Print the listing that follows, character for character.

- DATA SECTION:
◆ ◆ ◆ ◆

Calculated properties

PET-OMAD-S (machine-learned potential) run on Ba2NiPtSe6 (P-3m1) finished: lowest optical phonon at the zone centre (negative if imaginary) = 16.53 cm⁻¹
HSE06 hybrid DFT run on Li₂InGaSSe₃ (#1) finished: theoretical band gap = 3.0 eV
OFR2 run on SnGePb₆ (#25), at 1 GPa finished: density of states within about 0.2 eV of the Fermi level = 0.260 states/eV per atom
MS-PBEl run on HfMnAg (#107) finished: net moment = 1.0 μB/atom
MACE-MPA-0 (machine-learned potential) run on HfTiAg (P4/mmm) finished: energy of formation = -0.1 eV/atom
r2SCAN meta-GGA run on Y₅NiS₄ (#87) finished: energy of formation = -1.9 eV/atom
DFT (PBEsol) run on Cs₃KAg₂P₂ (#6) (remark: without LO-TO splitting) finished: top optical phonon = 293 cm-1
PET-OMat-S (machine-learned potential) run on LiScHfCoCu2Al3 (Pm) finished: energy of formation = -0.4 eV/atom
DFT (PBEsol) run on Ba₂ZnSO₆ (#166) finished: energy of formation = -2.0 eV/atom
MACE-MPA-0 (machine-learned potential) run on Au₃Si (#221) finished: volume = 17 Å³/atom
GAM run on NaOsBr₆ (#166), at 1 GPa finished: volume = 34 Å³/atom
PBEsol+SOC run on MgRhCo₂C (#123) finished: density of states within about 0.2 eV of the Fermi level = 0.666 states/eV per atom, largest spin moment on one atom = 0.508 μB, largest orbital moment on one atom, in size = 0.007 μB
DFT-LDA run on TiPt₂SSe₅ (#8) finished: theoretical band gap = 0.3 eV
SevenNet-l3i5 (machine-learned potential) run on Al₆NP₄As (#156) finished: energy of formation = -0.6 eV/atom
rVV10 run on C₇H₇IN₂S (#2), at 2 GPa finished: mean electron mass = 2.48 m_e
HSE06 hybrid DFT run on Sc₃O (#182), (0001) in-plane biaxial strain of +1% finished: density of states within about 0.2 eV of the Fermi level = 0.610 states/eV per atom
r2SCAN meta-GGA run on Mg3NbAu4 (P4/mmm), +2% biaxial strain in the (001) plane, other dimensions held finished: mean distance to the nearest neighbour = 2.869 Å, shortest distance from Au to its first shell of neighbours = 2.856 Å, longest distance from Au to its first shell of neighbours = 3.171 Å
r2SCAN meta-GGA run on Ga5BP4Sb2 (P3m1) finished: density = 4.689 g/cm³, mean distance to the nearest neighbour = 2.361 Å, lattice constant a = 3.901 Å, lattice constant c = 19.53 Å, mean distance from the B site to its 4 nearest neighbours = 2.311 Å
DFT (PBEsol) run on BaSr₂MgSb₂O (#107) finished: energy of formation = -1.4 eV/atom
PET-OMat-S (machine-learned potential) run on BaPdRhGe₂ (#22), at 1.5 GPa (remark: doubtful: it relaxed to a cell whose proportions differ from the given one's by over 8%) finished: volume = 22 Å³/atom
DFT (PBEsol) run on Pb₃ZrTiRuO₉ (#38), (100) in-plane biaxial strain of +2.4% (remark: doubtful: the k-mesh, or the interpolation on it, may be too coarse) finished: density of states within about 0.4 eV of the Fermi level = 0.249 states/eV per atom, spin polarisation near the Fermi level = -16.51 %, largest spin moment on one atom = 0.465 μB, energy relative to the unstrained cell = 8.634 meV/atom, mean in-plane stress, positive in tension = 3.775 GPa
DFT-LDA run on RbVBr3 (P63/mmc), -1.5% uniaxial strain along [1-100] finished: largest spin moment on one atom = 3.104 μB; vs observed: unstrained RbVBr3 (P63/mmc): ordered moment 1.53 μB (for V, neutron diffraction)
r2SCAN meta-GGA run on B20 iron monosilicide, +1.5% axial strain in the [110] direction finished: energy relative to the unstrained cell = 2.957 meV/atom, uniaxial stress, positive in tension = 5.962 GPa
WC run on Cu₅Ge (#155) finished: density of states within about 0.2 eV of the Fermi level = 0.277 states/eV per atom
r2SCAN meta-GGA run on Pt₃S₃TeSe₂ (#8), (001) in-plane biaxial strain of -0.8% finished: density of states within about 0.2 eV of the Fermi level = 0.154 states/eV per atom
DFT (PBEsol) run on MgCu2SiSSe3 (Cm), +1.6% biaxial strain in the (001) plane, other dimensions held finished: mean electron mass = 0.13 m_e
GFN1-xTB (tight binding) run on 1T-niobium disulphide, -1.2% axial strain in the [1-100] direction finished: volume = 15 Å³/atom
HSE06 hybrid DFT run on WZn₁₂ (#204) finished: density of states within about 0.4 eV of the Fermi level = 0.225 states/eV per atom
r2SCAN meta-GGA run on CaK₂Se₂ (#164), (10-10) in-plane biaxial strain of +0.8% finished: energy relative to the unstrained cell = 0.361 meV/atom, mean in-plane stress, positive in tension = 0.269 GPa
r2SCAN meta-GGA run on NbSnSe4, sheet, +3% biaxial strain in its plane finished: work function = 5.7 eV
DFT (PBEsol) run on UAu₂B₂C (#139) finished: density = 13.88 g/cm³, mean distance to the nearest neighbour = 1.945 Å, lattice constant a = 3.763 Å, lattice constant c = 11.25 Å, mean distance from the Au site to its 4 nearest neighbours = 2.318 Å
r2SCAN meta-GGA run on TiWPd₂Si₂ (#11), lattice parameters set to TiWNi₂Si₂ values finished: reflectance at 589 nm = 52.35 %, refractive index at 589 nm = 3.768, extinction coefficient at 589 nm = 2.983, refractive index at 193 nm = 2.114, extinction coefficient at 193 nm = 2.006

◆ ◆ ◆ ◆

- PROBLEM SOLUTION:
Calculated properties

PET-OMAD-S (machine-learned potential) run on Ba2NiPtSe6 (P-3m1) finished: lowest optical phonon at the zone centre (negative if imaginary) = 16.53 cm⁻¹
HSE06 hybrid DFT run on Li₂InGaSSe₃ (#1) finished: theoretical band gap = 3.0 eV
OFR2 run on SnGePb₆ (#25), at 1 GPa finished: density of states within about 0.2 eV of the Fermi level = 0.260 states/eV per atom
MS-PBEl run on HfMnAg (#107) finished: net moment = 1.0 μB/atom
MACE-MPA-0 (machine-learned potential) run on HfTiAg (P4/mmm) finished: energy of formation = -0.1 eV/atom
r2SCAN meta-GGA run on Y₅NiS₄ (#87) finished: energy of formation = -1.9 eV/atom
DFT (PBEsol) run on Cs₃KAg₂P₂ (#6) (remark: without LO-TO splitting) finished: top optical phonon = 293 cm-1
PET-OMat-S (machine-learned potential) run on LiScHfCoCu2Al3 (Pm) finished: energy of formation = -0.4 eV/atom
DFT (PBEsol) run on Ba₂ZnSO₆ (#166) finished: energy of formation = -2.0 eV/atom
MACE-MPA-0 (machine-learned potential) run on Au₃Si (#221) finished: volume = 17 Å³/atom
GAM run on NaOsBr₆ (#166), at 1 GPa finished: volume = 34 Å³/atom
PBEsol+SOC run on MgRhCo₂C (#123) finished: density of states within about 0.2 eV of the Fermi level = 0.666 states/eV per atom, largest spin moment on one atom = 0.508 μB, largest orbital moment on one atom, in size = 0.007 μB
DFT-LDA run on TiPt₂SSe₅ (#8) finished: theoretical band gap = 0.3 eV
SevenNet-l3i5 (machine-learned potential) run on Al₆NP₄As (#156) finished: energy of formation = -0.6 eV/atom
rVV10 run on C₇H₇IN₂S (#2), at 2 GPa finished: mean electron mass = 2.48 m_e
HSE06 hybrid DFT run on Sc₃O (#182), (0001) in-plane biaxial strain of +1% finished: density of states within about 0.2 eV of the Fermi level = 0.610 states/eV per atom
r2SCAN meta-GGA run on Mg3NbAu4 (P4/mmm), +2% biaxial strain in the (001) plane, other dimensions held finished: mean distance to the nearest neighbour = 2.869 Å, shortest distance from Au to its first shell of neighbours = 2.856 Å, longest distance from Au to its first shell of neighbours = 3.171 Å
r2SCAN meta-GGA run on Ga5BP4Sb2 (P3m1) finished: density = 4.689 g/cm³, mean distance to the nearest neighbour = 2.361 Å, lattice constant a = 3.901 Å, lattice constant c = 19.53 Å, mean distance from the B site to its 4 nearest neighbours = 2.311 Å
DFT (PBEsol) run on BaSr₂MgSb₂O (#107) finished: energy of formation = -1.4 eV/atom
PET-OMat-S (machine-learned potential) run on BaPdRhGe₂ (#22), at 1.5 GPa (remark: doubtful: it relaxed to a cell whose proportions differ from the given one's by over 8%) finished: volume = 22 Å³/atom
DFT (PBEsol) run on Pb₃ZrTiRuO₉ (#38), (100) in-plane biaxial strain of +2.4% (remark: doubtful: the k-mesh, or the interpolation on it, may be too coarse) finished: density of states within about 0.4 eV of the Fermi level = 0.249 states/eV per atom, spin polarisation near the Fermi level = -16.51 %, largest spin moment on one atom = 0.465 μB, energy relative to the unstrained cell = 8.634 meV/atom, mean in-plane stress, positive in tension = 3.775 GPa
DFT-LDA run on RbVBr3 (P63/mmc), -1.5% uniaxial strain along [1-100] finished: largest spin moment on one atom = 3.104 μB; vs observed: unstrained RbVBr3 (P63/mmc): ordered moment 1.53 μB (for V, neutron diffraction)
r2SCAN meta-GGA run on B20 iron monosilicide, +1.5% axial strain in the [110] direction finished: energy relative to the unstrained cell = 2.957 meV/atom, uniaxial stress, positive in tension = 5.962 GPa
WC run on Cu₅Ge (#155) finished: density of states within about 0.2 eV of the Fermi level = 0.277 states/eV per atom
r2SCAN meta-GGA run on Pt₃S₃TeSe₂ (#8), (001) in-plane biaxial strain of -0.8% finished: density of states within about 0.2 eV of the Fermi level = 0.154 states/eV per atom
DFT (PBEsol) run on MgCu2SiSSe3 (Cm), +1.6% biaxial strain in the (001) plane, other dimensions held finished: mean electron mass = 0.13 m_e
GFN1-xTB (tight binding) run on 1T-niobium disulphide, -1.2% axial strain in the [1-100] direction finished: volume = 15 Å³/atom
HSE06 hybrid DFT run on WZn₁₂ (#204) finished: density of states within about 0.4 eV of the Fermi level = 0.225 states/eV per atom
r2SCAN meta-GGA run on CaK₂Se₂ (#164), (10-10) in-plane biaxial strain of +0.8% finished: energy relative to the unstrained cell = 0.361 meV/atom, mean in-plane stress, positive in tension = 0.269 GPa
r2SCAN meta-GGA run on NbSnSe4, sheet, +3% biaxial strain in its plane finished: work function = 5.7 eV
DFT (PBEsol) run on UAu₂B₂C (#139) finished: density = 13.88 g/cm³, mean distance to the nearest neighbour = 1.945 Å, lattice constant a = 3.763 Å, lattice constant c = 11.25 Å, mean distance from the Au site to its 4 nearest neighbours = 2.318 Å
r2SCAN meta-GGA run on TiWPd₂Si₂ (#11), lattice parameters set to TiWNi₂Si₂ values finished: reflectance at 589 nm = 52.35 %, refractive index at 589 nm = 3.768, extinction coefficient at 589 nm = 2.983, refractive index at 193 nm = 2.114, extinction coefficient at 193 nm = 2.006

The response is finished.